What is needed: Your response should consist solely of the lines from the one containing "## monoclinic PaCa2Cs3Te6" through the final line of the entries, repeated exactly.

Material for this task:
Predictions of a model fitted to DFT for possibly hypothetical materials:

At the ML-r2SCAN meta-GGA level, a neutral missing nitrogen atom (Va_N) in SnV3N in Pm-3m, cubic (N-rich) shows a formation enthalpy of 3.11 eV. At the ML-r2SCAN+U level, a neutral missing oxygen atom (v_O) in Ti2PtO6 in Cmmm, orthorhombic (O-rich) shows a formation enthalpy of 2.47 eV. At the ML-r2SCAN meta-GGA level, a neutral missing radium atom (v_Ra) in Ga5RaBaB5O17 in P-1, triclinic (Ra-rich) shows a formation enthalpy of 11.17 eV. At the ML-r2SCAN meta-GGA level, a neutral missing palladium atom (v_Pd) in Au3Pd5Sc in P-1, triclinic (Pd-rich) shows a formation enthalpy of 0.96 eV.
Formula & Space group & System & Method & Remark & (0/+) charge transition level above the VBM [eV] \\
\hline
La₂ScAlO₆ & P2₁/c, no. 14 & lanthanum-site magnesium & ML-r2SCAN with HSE06 band edges & further charges may be stable & 0.66 \\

## tetragonal Pt14CrV (space group P4/mmm, #123)
ML-r2SCAN results
N(E_F): 1.22 per eV per atom

## CaGaF5 (space group C2/c), at 300 K
ML-r²SCAN+U results
Γ_4ph as a percentage of Γ_total for heat-carrying phonons: 28.0

## monoclinic PaCa2Cs3Te6 (space group C2/m, #12)
ML-r2SCAN results
r2SCAN band gap before spin-orbit correction: 1.50 eV

## monoclinic SbCrTe2 (space group P2/c, #13)
ML-r2SCAN results
transport spin polarization P_t: 6 %

## hexagonal Pd9InAl2Mg4Ca3 (space group P63mc, #186)
ML-r2SCAN results
optical absorption per unit volume of a small spherical particle in water between 400 and 700 nm: 30.1 μm²/μm³

## monoclinic In2Ag2Se3O (space group C2, #5)
ML-r²SCAN+rVV10 results
frequency of the uppermost LO branch as q → 0: 515 cm-1

## tetragonal Bi5MgGdSr3Sb3 (space group I4/mmm, #139)
ML-r²SCAN+rVV10 results
estimated band-gap energy (incl. SOC): 0.00 eV

## Ca2MgCu2 (space group Immm)
ML-r2SCAN results
spectral reflectance R(λ) at 650 nm: 78.9 %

Exercise solution:
## monoclinic PaCa2Cs3Te6 (space group C2/m, #12)
ML-r2SCAN results
r2SCAN band gap before spin-orbit correction: 1.50 eV

## monoclinic SbCrTe2 (space group P2/c, #13)
ML-r2SCAN results
transport spin polarization P_t: 6 %

## hexagonal Pd9InAl2Mg4Ca3 (space group P63mc, #186)
ML-r2SCAN results
optical absorption per unit volume of a small spherical particle in water between 400 and 700 nm: 30.1 μm²/μm³

## monoclinic In2Ag2Se3O (space group C2, #5)
ML-r²SCAN+rVV10 results
frequency of the uppermost LO branch as q → 0: 515 cm-1

## tetragonal Bi5MgGdSr3Sb3 (space group I4/mmm, #139)
ML-r²SCAN+rVV10 results
estimated band-gap energy (incl. SOC): 0.00 eV

## Ca2MgCu2 (space group Immm)
ML-r2SCAN results
spectral reflectance R(λ) at 650 nm: 78.9 %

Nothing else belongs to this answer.